TASK OBJECTIVE:
Using the data below, return the stretch from the line that contains "Si0.75Ge0.25(001)-(2×1):H, with the" through the line that contains "4H-SiC (No. 186), complex", both included, exactly as it stands and nothing beyond it.
#### RECORDS SHOWN
an isolated pair of neutral Br and Pt atoms, lowest electronic state found, relative to the separate atoms by scalar-relativistic LDA (remark: not checked against measurements) => interaction energy ΔE_int at 0.35 Å 9298.8 eV, interaction energy ΔE_int at 0.4 Å 6394.4 eV, interaction energy ΔE_int at 0.45 Å 4507.8 eV, interaction energy ΔE_int at 0.5 Å 3206.9 eV, interaction energy ΔE_int at 0.6 Å 1686.0 eV, interaction energy ΔE_int at 0.7 Å 958.0 eV
Ge-Si bond breaking by F⁻(aq) in SiGe modeled as a Ge(SiH3)(OH)2-SiH3 cluster, no further explicit waters, etchant at 1 mol/L, associative path by LC-ωPBE-D3(BJ)/SMD//B3LYP-D4 (remark: this method missed its lab check; the change with temperature is unreliable; with so few waters the separated reactants lie too high, so the etchant seems too reactive; ωB97M-V's barriers for Ge and SiGe are far above those from measured etch rates) => log10 of the Eyring rate constant per bond (s⁻¹) at 80 °C and 1 M etchant 0.1
a shorted capacitor of wurtzite Al0.67Sc0.33N (0001) between Al(111) electrodes, 8 cation planes thick, ordered alloy with zigzag chains of the rarer cation, fcc Al strained to fit the film, abrupt single-domain model, with 1/3 O added for each outermost cation at its top interface, polarized away from the top interface by r2SCAN+rVV10 (remark: not checked against measurements; an electrode reconstructed) => out-of-plane polarization ratio P_mid-film/P_bulk 94 %
regular silicon-silicon bond near the interface of SiO2 on Si(001), 0.2 Å into the amorphous SiO2 from interface 2, total charge +1, reaction: Si-H-Si → Si-Si + H on a nearby anion by HSE06 + transition-state theory with a kT/h prefactor (remark: one path at one site in one model; the products have a lower arrangement; not checked against measurements) => base-10 logarithm of the reverse rate constant (s⁻¹) including zero-point energy at 125 °C -0.7, base-10 logarithm of the reverse rate constant (s⁻¹) including zero-point energy at 400 °C 5.1
GaN with Si3N4 films on its polar faces, model's 8 N atoms bonded to two Si and one H in the amorphous Si3N4 in a stack by PBEsol on HSE06 geometries (remark: atoms' shifts narrowly missed their lab check; one small model of the interface; includes this model's interface dipole) => average N 1s binding-energy shift in the initial-state approximation, referenced to the mean of the nitrogen atoms inside the GaN -0.64 eV, lower end of the range of initial-state N 1s binding energy shifts from the average line inside the GaN -1.13 eV, max. initial-state N 1s CLS (vs. GaN-interior average) -0.23 eV
gaseous Co(MeCp), name: (methylcyclopentadienyl)cobalt by ωB97M-V//ωB97X-D3(BJ) => Co(3d) character of the hole left by vertical ionisation 92 %, C(2p) character of the hole left by vertical ionisation 6 %, r_rms of the orbital vacated on vertical ionisation 1.0 Å
amorphous HfO2 surface with an OH density of 6.7 nm⁻², (cyclopentadienyl)tris(dimethylamido)hafnium adsorbed on a full inhibitor layer of butyl(dimethylamino)dimethylsilane (bound by SiMe2(nBu)(NMe2) + H* → SiC6H15* + C2H7N; 2.5 per nm²), less one molecule per cell,, 1.19 nm² cell by ωB97M-V//r2SCAN+rVV10 (remark: not checked against measurements; one patch of a glass that a learned potential made) => adsorption energy of the intact molecule, negative when bound -1.10 eV
amorphous InGaZnO_x (In/Ga/Zn molar ratio 1/3/2), Zn atom (neighbours O at 1.91, 1.92 and 2.02 Å; H at 1.87 Å; nearest metal Ga at 2.96 Å; 1.87 Å from the defect) at interstitial H (charge -1; as H on metal; nearest metals Zn at 1.9 Å, In at 1.9 Å, Ga at 2.6 Å, In at 2.8 Å and Zn at 2.8 Å) by LAK ΔSCF on r2SCAN geometries (remark: not checked against measurements; a learned potential made the glass; usually not the lowest form at this charge; includes a lasting rearrangement of the glass; without the cell's charged background, about 0.2 eV higher per unit of positive charge) => zinc 2p core-level binding energy minus its mean value in the film without defects 0.09 eV
Si3H8 adsorbed on the (111) face of NiSi terminated by both nickel and silicon and already bearing 2.6 silicon adatoms per square nanometer, 1.16 nm² cell by RPBE//rev-vdW-DF2 (remark: the same calculation in rev-vdW-DF2 missed its lab check on clean surfaces) => surface binding energy of the adsorbate, Eb (negative if bound) 0.28 eV
surface reaction Al(CH3CH(CH2)CH3)3(ads) + TiBr4(ads) → Al(CH3CH(CH2)CH3)3Br(ads) + TiBr3(ads) on Al-terminated Al3Ti(110) by harmonic transition-state theory on rev-vdW-DF2 (remark: this method missed its lab check on barriers; the program warned about an electronic state) => log10 of the site-normalized forward rate constant in s⁻¹ at unit coverages, 200 °C 7.3, log10 of the site-normalized forward rate constant in s⁻¹ at unit coverages, 300 °C 8.4, log10 of the site-normalized forward rate constant in s⁻¹ at unit coverages, 400 °C 9.2, 300 °C reverse rate constant per site at unit coverages, log10(k/s⁻¹) 8.8
zinc-blende ZnSe (No. 216), aluminum incorporated on the zinc sublattice, charge +1, Td symmetry, atom: the defect's Al, with 4 Se as neighbours by r²SCAN => Einstein wavenumber ν̃_E in the stiffest direction with the remaining atoms held fixed 323 cm^-1, second-highest vibrational wavenumber from the single-atom partial Hessian (all other atoms frozen) 323 cm^-1, lowest principal Einstein frequency of the atom with the rest of the lattice held fixed 323 cm^-1
TiF⁻ + H dissociation channel of electron attachment to an isolated TiHF molecule by ωB97M-V//ωB97X-D3(BJ) (remark: not checked against measurements) => thermodynamic threshold (T = 0 K) 1.89 eV
Si0.75Ge0.25(001)-(2×1):H, with the reaction site excluded from the H coverage, reaction SiH2Cl2(g) → SiH2Cl* + Cl* (dissociative adsorption) at the two atoms of one dimer (bare Si and bare Si), 2.41 nm² cell by r2SCAN+rVV10 (remark: not checked against measurements; one random arrangement of the alloy) => adsorption energy before reaction, E(adsorbed) − E(separated) -0.37 eV, overall reaction energy, from the separated reactants to the product -2.39 eV
4H-SiC (No. 186), complex of a carbon vacancy and arsenic incorporated on the silicon sublattice, on the hexagonal site of Si and the quasi-cubic site of C, net spin 0 μB at charge +3 and 1 μB at charge +2 by HISS + one-dimensional multiphonon theory with HSE06 coupling (remark: the pair isn't bound at some charges; the repulsion is overstated; such values missed their lab check badly, and real capture can be far faster) => direct multiphonon-emission cross section for valence-band hole capture at 300 K, q = +2 2.1e-20 cm²
amorphous oxide of In and Ga in the atomic ratio 1:1, O atom (bonded to 1 In and 2 Ga; 2.76 Å from the defect) at interstitial H (charge +1; as a hydroxyl; nearest metals Ga at 2.4 Å, In at 2.6 Å, In at 2.6 Å, In at 2.9 Å and In at 3.2 Å) by r²SCAN (remark: not checked against measurements; a learned potential made the glass; without the cell's charged background, about 0.2 eV higher per unit of positive charge; with the core hole its sign may differ) => initial-state O 1s core-level shift (CLS) from the mean O binding energy in the defect-free film 0.00 eV, change in the atom's initial-state O 1s binding energy on introducing the defect 0.02 eV
SiCl2I2(a) → SiCl2I(a) + I(a) on the Si-terminated (110) face of Mo3Si by RPBE//rev-vdW-DF2 (remark: not checked against measurements) => reaction energy with each species adsorbed separately -0.56 eV
organosilicate glass (SiCOH) with CH3/Si = 1/3 (Si30C10O55H30 model), reaction Si-CH3 + HF → Si-F + CH4 of one molecule with one Si-CH3 bond, mean over 3 typical bonds by rev-vdW-DF2 on r2SCAN+rVV10 geometries (remark: barely checked against measurements; the glass is a bond-switching model; probably about 0.2 eV too low, to judge by coupled cluster on molecules) => transition-state energy relative to the gas-phase molecule and pristine glass 1.41 eV, barrier height from the molecule's lowest-energy configuration adjacent to the bond 1.86 eV
the reaction CH2NC* → CH2* + CN* on Si-terminated NiSi2(111) by optB88-vdW//rev-vdW-DF2 (remark: not checked against measurements) => reaction energy with each species adsorbed separately -0.09 eV
reaction HfCl3(OCH2CF3)(g) + e⁻ → HfCl3⁺(g) + OCH2CF3⁻(g) + e⁻ by PBE0-D3(BJ)//ωB97X-D3(BJ) (remark: not checked against measurements) => thermodynamic threshold (T = 0 K) 10.61 eV
Si(110), with one H on each top Si atom, etch step (*Si)(*SiH)SiF2 + HF(g) + HF(g) → (*SiH)SiF3 + *SiH + HF(g) (HF breaking the Si-Si back bond, with a second HF as the proton's relay; once the site has reacted with 1 HF), 1.25 nm² cell by RPBE//r2SCAN+rVV10 (remark: not checked against measurements) => E(slab with both reactants co-adsorbed) − E(slab) − ΣE(isolated molecules) -0.31 eV, reaction energy from separated reactants to separated products -1.85 eV, final-state energy relative to the separated reactants (products still adsorbed) -1.64 eV, energy required to desorb the volatile reaction product -0.22 eV
Al3Sc (No. 221), carbon trapped by the aluminum vacancy, C next to 3 Al and 2 Sc by PBEsol on rescaled r2SCAN geometries (remark: not checked against measurements) => binding energy of interstitial carbon to the vacancy excluding ZPE (positive for attraction) 0.07 eV, energy released when the vacancy captures an interstitial C atom (positive if exothermic, with r²SCAN zero-point correction) 0.07 eV
SiICH3 adsorbed on the Si/Ti-terminated Ti5Si3(0001) surface by optB88-vdW//rev-vdW-DF2 (remark: the same calculation in rev-vdW-DF2 missed its lab check; the program warned about an electronic state) => energy of formation from CH4(g), SiH4(g), HI(g) and H2(g) -2.42 eV
appearance of O⁺ from gaseous ZrOF under electron impact (co-products: ZrF + 2 e⁻) by CCSD(T)//ωB97X-D3(BJ) (remark: not checked against measurements; a ground state's spin is unsure) => thermodynamic threshold (T = 0 K) 21.16 eV
dehydrated amorphous SiO2 surface exposing strained silicon atoms and bearing 1.4 free OH groups per square nanometer, O atom (bonded to H and C, and to Si of the surface) of intact adsorbed EtOH, coverage 0.69 per nm² by r2SCAN ΔSCF on r2SCAN+rVV10 geometries (remark: not checked against measurements; one small patch, and a learned potential made the glass; the surface is metastable, as it has a lower form) => core-level O 1s binding-energy shift (relative to O bonded to H and C in gaseous EtOH) 2.43 eV, initial-state part of the O 1s shift (relative to O bonded to H and C in gaseous EtOH) 3.70 eV, final-state (screening) part of the O 1s shift (relative to O bonded to H and C in gaseous EtOH) -1.27 eV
########
OUTPUT:
Si0.75Ge0.25(001)-(2×1):H, with the reaction site excluded from the H coverage, reaction SiH2Cl2(g) → SiH2Cl* + Cl* (dissociative adsorption) at the two atoms of one dimer (bare Si and bare Si), 2.41 nm² cell by r2SCAN+rVV10 (remark: not checked against measurements; one random arrangement of the alloy) => adsorption energy before reaction, E(adsorbed) − E(separated) -0.37 eV, overall reaction energy, from the separated reactants to the product -2.39 eV
4H-SiC (No. 186), complex of a carbon vacancy and arsenic incorporated on the silicon sublattice, on the hexagonal site of Si and the quasi-cubic site of C, net spin 0 μB at charge +3 and 1 μB at charge +2 by HISS + one-dimensional multiphonon theory with HSE06 coupling (remark: the pair isn't bound at some charges; the repulsion is overstated; such values missed their lab check badly, and real capture can be far faster) => direct multiphonon-emission cross section for valence-band hole capture at 300 K, q = +2 2.1e-20 cm²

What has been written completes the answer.